> _What you should do_: Below are some records; quote exactly the lines from the one that contains "for amorphous Al/Ti-doped" through the one that contains "A: The mass density is 7.83 g cm⁻³.", inclusive, and no others.

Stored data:

Task: estimate the ML-PBEsol result for Ra4TiSi4SnO16 (space group P2/m, No. 10).
Answer: G 39.2 GPa

Q: What does ML-r²SCAN give for Ti14Nb3Al2N10O9 (space group P63/mmc)?
A: The G is 142 GPa.

Q: What does ML-HSE06 on a learned potential's paths give for migration of the Hg vacancy in Hg3BN3 (space group P63/mmc, No. 194) (ion charge: 2, path: the easiest)?
A: The migration barrier is 0.62 eV.

Task: estimate the ML-r²SCAN result for the zinc sulfide (110)–ZrMo2 interface.
Answer: interfacial energy σ 0.11 J m-2

Task: estimate the ML-r²SCAN result for the (101) surface of Li5Ga10Nb3V2N20 (space group P21).
Answer: ionization potential (IP) 5.00 eV

Task: estimate the ML-DD-RSH-CAM result for a Se vacancy in Ge2Sb2Se5 (space group P-3m1, No. 164) (remark: further charges may be stable).
Answer: transition level ε(+/0) measured from the VBM 0.24 eV

Q: What does ML-r²SCAN give for CaMgZr4B2RuRh2 (space group P4mm, No. 99)?
A: The incompressibility is 107 GPa.

Task: estimate the ML-r2SCAN+rVV10 with HSE06 band edges result for Cmcm LaRh(010) on C2/m GaTe(20-1) (remark: this method failed a lab check).
Answer: Schottky barrier Φn 0.62 eV

Task: estimate the ML-r2SCAN+rVV10 result for Ba2SrCa2ZnIr2 (space group Imm2, No. 44).
Answer: bare plasma frequency ωpl 2.35 eV

Task: estimate the ML-r2SCAN with HSE06 band edges result for Au3Cu on H-terminated diamond(001) (remark: this method failed a lab check).
Answer: Schottky barrier Φn 4.91 eV

Q: What does ML-r2SCAN with HSE06's shift give for amorphous Al/Ti-doped HfO2 (13 cation % Al and 9 cation % Ti) (remark: a learned potential made the glass; this method failed a lab check)?
A: The estimated Tauc-plot optical bandgap is 4.40 eV.

Q: What does ML-r²SCAN give for Ba3LaIn2 (space group Pmc21)?
A: The bare plasma frequency ωpl is 1.46 eV.

Q: What does ML-r2SCAN+rVV10 give for amorphous Ta-Pb-O (cation ratio Ta:Pb = 75:25) (remark: a learned potential made the glass)?
A: The mass density is 7.83 g cm⁻³.

Task: estimate the ML-r2SCAN+rVV10 result for amorphous Al42.3O46.2N11.5 (remark: a learned potential made the glass).
Answer: mass density 3.12 g cm⁻³

Task: estimate the ML-r2SCAN on a learned potential's paths result for migration of the Sn vacancy in Ca5Cu2Ag3Sn5 (space group Pmma, No. 51) (path: the easiest).
Answer: migration barrier 1.04 eV

Task: estimate the ML-r2SCAN+rVV10 with HSE06 band edges result for tetragonal silver orthosilicate (111) on top of tetragonal hafnium oxide (100).
Answer: valence band offset of the film with respect to the substrate 1.10 eV

Q: What does ML-r²SCAN give for Ca2ZnCdZr2Ti2O12 (space group P42, No. 77)?
A: The incompressibility is 177 GPa.

Task: estimate the ML-r2SCAN+rVV10 with HSE06 band edges result for Pnma SrCaGe(100) on F-43m InP(110).
Answer: valence band offset of the film with respect to the substrate 0.75 eV

Q: What does ML-r2SCAN+rVV10 give for Sc3InS (space group Pnma, No. 62)?
A: The bare plasma frequency ωpl is 2.17 eV.

Q: What does ML-r²SCAN give for AlPdOF5 (space group C2/m) (at 300 K)?
A: The phonon thermal conductivity of the isotopically pure crystal is 11.0 W m⁻¹ K⁻¹.

Task: estimate the ML-HSE06 result for As vacancy in As2Te3 (space group I213) (remark: further charges may be stable).
Answer: acceptor ionization energy (0/-) 0.51 eV

Task: estimate the ML-r²SCAN result for YCoGa (space group I4/m, No. 87).
Answer: estimated Eg 0.00 eV

Q: What does ML-r2SCAN+rVV10 give for monolayer MoSi2N4 on MoSi2(110)?
A: The work of separation without relaxation is 0.38 J m-2.

Q: What does ML-r2SCAN+rVV10 give for Ba2Hf3Se8 (space group C2/m, No. 12) (evaluated at temperature T = 300 K)?
A: The phonon thermal conductivity of the isotopically pure crystal is 1.65 W m⁻¹ K⁻¹.

Q: What does ML-r²SCAN give for a (100)-oriented surface of WPt2 (space group Cmcm, No. 63)?
A: The E_vac − EF is 5.38 eV.

Task: estimate the ML-r2SCAN+rVV10 result for hexagonal lead iodide (0001) [4H polytype] on a cubic strontium titanate (110) substrate (remark: this method failed a lab check).
Answer: ideal work of separation (W_sep) 0.26 J m-2

Task: estimate the ML-r²SCAN result for Ca2GaRhS5 (space group Cmc21).
Answer: static εr 16.1

Q: What does ML-r2SCAN, quasi-harmonic to first order give for Ti3Re2C4 (space group F-43m, No. 216)?
A: The average linear CTE at room temperature (r2SCAN) is 5.0 ×10⁻⁶ K⁻¹.

Q: What does ML-r2SCAN+rVV10 give for monolayer gallium(II) sulfide on a palladium ditelluride electrode?
A: The work of separation without relaxation is 0.22 J m-2.

Q: What does ML-r2SCAN with HSE06's shift give for amorphous (La0.53Y0.47)2O3 (remark: a learned potential made the glass; this method failed a lab check)?
A: The estimated Tauc-plot optical bandgap is 5.04 eV.

Q: What does ML-r²SCAN give for a (101)-oriented surface of GaGe3 (space group P-4m2, No. 115)?
A: The surface formation energy is 0.89 J m-2.

Task: estimate the ML-r2SCAN+D3 result for amorphous gallium-silicon-tellurium-selenium (16 at.% Ga, 7 at.% Si, 25 at.% Te and 52 at.% Se) (remark: a learned potential made the glass).
Answer: energy of formation (E_form) -0.26 eV atom⁻¹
A fitted model's guesses for real and hypothetical materials

ML-r2SCAN+rVV10 run on CuRbSe2 (space group #47) finished: ΔE_f = -0.6 eV atom⁻¹
ML-DFT-r2SCAN run on Sc2NiSnC (space group P4/mmm) finished: Drude plasma energy ħΩ_p = 3.6 eV
ML-r2SCAN+rVV10 with HSE06 band edges run on MoC(10-10) (P-6m2) deposited on SrZn2As2(0001) (P-3m1) (remark: this method failed a lab check) finished: electron injection barrier = 0.6 eV
ML-DFT-r2SCAN run on Ca2PdSe4 (space group Pbam), (010) surface finished: specific surface energy = 0.4 J/m2
ML-r2SCAN+rVV10 run on CoSi2(111)/single-layer BiOI junction finished: work per unit area to rigidly separate the interface = 0.3 J/m2
an ML model of a dielectric-dependent hybrid + spin-orbit coupling run on SrHfO3/Ca0.5Pb0.5Hf0.75Ti0.25O3 on NdScO3(001) (remark: this method failed a lab check) finished: conduction band lineup (Ca0.5Pb0.5Hf0.75Ti0.25O3 measured from SrHfO3) = -1.4 eV
ML-DFT-r2SCAN run on AgAlGeSe4 (space group I-4), at 300 K finished: κ_lat without phonon-isotope scattering = 2.1 W/m·K
ML-DFT-r2SCAN run on melt-quenched amorphous Si30Sb15Se55 (remark: a learned potential made the glass) finished: dielectric constant κ (static) = 9
an ML model of a dielectric-dependent hybrid + spin-orbit coupling run on BaGe0.75Zr0.25O3/PbTi0.75Zr0.25O3, coherently strained to (001)-oriented Ba0.5Pb0.5TiO3 (remark: this method failed a lab check) finished: valence band lineup (BaZr0.25Ge0.75O3 measured from PbZr0.25Ti0.75O3) = -1.1 eV
ML-r2SCAN, quasi-harmonic to first order run on MgSc2Y6 (space group #136) finished: r2SCAN-calculated average linear thermal expansivity at T = 300 K = 11 10⁻⁶/K
ML-HSE06 + spin-orbit coupling run on Ge0.75Si0.25/Ge0.5Si0.5, coherently strained to (001)-oriented Si0.96875Sn0.03125 (remark: this method failed a lab check) finished: valence band lineup (Si0.25Ge0.75 measured from Si0.5Ge0.5) = 0.3 eV
ML-r2SCAN, quasi-harmonic to first order run on Sn2Mg2As3P (space group #5) finished: r2SCAN-calculated average linear thermal expansivity at T = 300 K = 5 10⁻⁶/K
ML-DFT-HSE06 run on RuBiAsO6 (space group #163), (0001) facet, from the bulk band edges finished: ionization energy = 4.8 eV
ML-r2SCAN+rVV10 run on melt-quenched amorphous Si0.86Al0.14O0.905N0.683 (remark: a learned potential made the glass) finished: tensile modulus = 153 GPa
ML-r2SCAN+rVV10 run on CsDyMgTe3 (space group Cmcm), (010) surface (remark: 4f levels left out) finished: ionization energy = 3.1 eV
ML-r2SCAN with HSE06's shift run on melt-quenched amorphous As26P7Se67 (remark: a learned potential made the glass; this method failed a lab check) finished: estimated optical band gap E_g from the Tauc plot = 1.6 eV
ML-r2SCAN+rVV10 run on SiGe3PCl6F13 (space group #2) finished: bulk elastic modulus = 12 GPa
ML-DFT-r2SCAN run on ZrSi on an AlN(0001) substrate finished: interfacial energy = 2.3 J/m2
ML-r2SCAN with HSE06 band edges run on IrSn2 on a CdS(0001) substrate (remark: this method failed a lab check) finished: electron injection barrier = 0.2 eV
ML-DFT-r2SCAN run on melt-quenched amorphous Ag32As12Sb20Te36 (remark: a learned potential made the glass) finished: dielectric constant κ (static) = 33
ML-HSE06 + spin-orbit coupling run on InAs/In0.25Al0.75As0.75Sb0.25 on InP(001) (remark: this method failed a lab check) finished: valence band lineup (InAs measured from In0.25Al0.75As0.75Sb0.25) = 0.2 eV
ML-DFT-r2SCAN run on NaLi2SbO4 (space group Pmn21) finished: estimated band gap = 3.6 eV
ML-r2SCAN+rVV10 with HSE06 band edges run on Na3OCl(100) (Pm-3m)/RbLuO2(0001) (R-3m) heterojunction finished: valence band lineup (Na3OCl measured from RbLuO2) = -2.5 eV
ML-optB86b-vdW run on HfSc6Se5S5 (space group P4/m) finished: estimated band gap = 0.0 eV
ML-DFT-r2SCAN run on W3Ge2 (space group C2/m), (11-1) surface finished: electron work function = 4.6 eV
ML-r2SCAN+rVV10 with HSE06 band edges run on CaS(100) (Fm-3m)/Tb2O2Te(101) (I4/mmm) heterojunction (remark: 4f levels left out) finished: valence band lineup (CaS measured from Tb2O2Te) = -1.3 eV
ML-r2SCAN+rVV10 with HSE06 band edges run on Zr(0001)/Nb2O5(100) finished: electron injection barrier = 0.4 eV
ML-DFT-r2SCAN run on In2AgPS2 (space group #119), (001) facet finished: ionization energy = 5.6 eV
ML-DFT-r2SCAN run on Ga2Zn9Sc3N11 (space group #156) finished: bulk elastic modulus = 170 GPa
ML-r2SCAN+rVV10 run on K3OI(110) (Pm-3m) deposited on CdTe(100) (F-43m) (remark: this method failed a lab check) finished: ideal work of separation = 0.7 J/m2
an ML model of a dielectric-dependent hybrid + spin-orbit coupling run on SrHfO3/NaSbO3, coherently strained to (001)-oriented BaSn0.75Ge0.25O3 (remark: this method failed a lab check) finished: conduction band lineup (NaSbO3 measured from SrHfO3) = -3.8 eV
ML-r2SCAN+U, with HSE06's ε∞ run on TiCuYLaO6 (space group #4) finished: total (electronic + ionic) dielectric constant = 34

ML estimates for possibly hypothetical materials:

BaGa2As2 [P21/c], P on As's site, in the growth that favours it most / ML-r2SCAN+rVV10 with HSE06 band edges (remark: further charges may be stable) / formation energy with the Fermi level at midgap 0.1 eV
AgCuHgSiSe4 [I-4], N on Se's site / an ML model of the study of a defect (r2SCAN, against HSE06's band edges) (remark: further charges may be stable) / ΔH_f of the defect at E_F = E_VBM + E_g/2 in its most favorable growth limit 3.2 eV
Li2MgSi [P-43m, No. 215], zinc at the lithium position (ZnLi), at the allowed chemical potentials that minimize its formation energy / ML-r2SCAN with HSE06 band edges (remark: further charges may be stable) / formation energy with the Fermi level at midgap 0.7 eV
LiAc2TaS6 [R-3, No. 148], sulfur vacancy (VS), at the allowed chemical potentials that minimize its formation energy / ML-r2SCAN with HSE06 band edges (remark: further charges may be stable) / formation energy with the Fermi level at midgap -0.2 eV
CuScSe2 [R3m, No. 160], nitrogen at the selenium position (NSe), at the allowed chemical potentials that minimize its formation energy / ML-r2SCAN with HSE06 band edges (remark: further charges may be stable) / formation energy with the Fermi level at midgap 1.2 eV
Cd2Ge2AsP3 [C2], interstitial H / an ML model of the study of a defect (r2SCAN, against HSE06's band edges) (remark: further charges may be stable) / ΔH_f of the defect at E_F = E_VBM + E_g/2 in its most favorable growth limit 1.3 eV
MgCN2 [R-3m], S on N's site, in the growth that favours it most / ML-r2SCAN with HSE06 band edges (remark: further charges may be stable) / formation energy with the Fermi level at midgap 4.7 eV
La5Nb9V6O45 [Pmm2, No. 25], oxygen vacancy (Vac_O), at the allowed chemical potentials that minimize its formation energy / ML-r2SCAN with HSE06 band edges (remark: further charges may be stable) / formation energy with the Fermi level at midgap -1.4 eV
BeZnSi2P4 [I-4, No. 82], lithium at the beryllium position (LiBe), at the allowed chemical potentials that minimize its formation energy / ML-r2SCAN with HSE06 band edges (remark: further charges may be stable) / formation energy with the Fermi level at midgap 0.6 eV
CdSb2 [I4122, No. 98], hydrogen in an interstitial position (H_i) / an ML model of the study of a defect (r2SCAN+rVV10, against HSE06's band edges) (remark: further charges may be stable) / ΔH_f of the defect at E_F = E_VBM + E_g/2 in its most favorable growth limit 1.1 eV
Mg16Sn16BiP31 [C2, No. 5], selenium at the phosphorus position (SeP), at the allowed chemical potentials that minimize its formation energy / ML-r2SCAN with HSE06 band edges (remark: further charges may be stable) / formation energy with the Fermi level at midgap 0.9 eV
luzonite-type InGa3As4, magnesium at the gallium position (MgGa), at the allowed chemical potentials that minimize its formation energy / ML-r2SCAN+rVV10 with HSE06 band edges (remark: further charges may be stable) / formation energy with the Fermi level at midgap 0.3 eV
Rb4Np3Cd2W3O24 [Cc], interstitial O, in the growth that favours it most / ML-r2SCAN with HSE06 band edges (remark: further charges may be stable) / formation energy with the Fermi level at midgap 1.6 eV
Al2SiO5 [P-1, No. 2], thallium in an interstitial position (Tl_i) / an ML model of the study of a defect (r2SCAN, against HSE06's band edges) (remark: further charges may be stable) / ΔH_f of the defect at E_F = E_VBM + E_g/2 in its most favorable growth limit 7.4 eV
Ba2YGaTe5 [Cmc21, No. 36], strontium at the barium position (SrBa), at the allowed chemical potentials that minimize its formation energy / ML-r2SCAN+rVV10 with HSE06 band edges (remark: further charges may be stable) / formation energy with the Fermi level at midgap 0.1 eV
DyAsO4 [I41/amd], Ge on As's site / an ML model of the study of a defect (r2SCAN+rVV10, against HSE06's band edges, with one trapped carrier's self-interaction removed) (remark: further charges may be stable) / ΔH_f of the defect at E_F = E_VBM + E_g/2 in its most favorable growth limit 0.3 eV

> _Output_:
Q: What does ML-r2SCAN with HSE06's shift give for amorphous Al/Ti-doped HfO2 (13 cation % Al and 9 cation % Ti) (remark: a learned potential made the glass; this method failed a lab check)?
A: The estimated Tauc-plot optical bandgap is 4.40 eV.

Q: What does ML-r²SCAN give for Ba3LaIn2 (space group Pmc21)?
A: The bare plasma frequency ωpl is 1.46 eV.

Q: What does ML-r2SCAN+rVV10 give for amorphous Ta-Pb-O (cation ratio Ta:Pb = 75:25) (remark: a learned potential made the glass)?
A: The mass density is 7.83 g cm⁻³.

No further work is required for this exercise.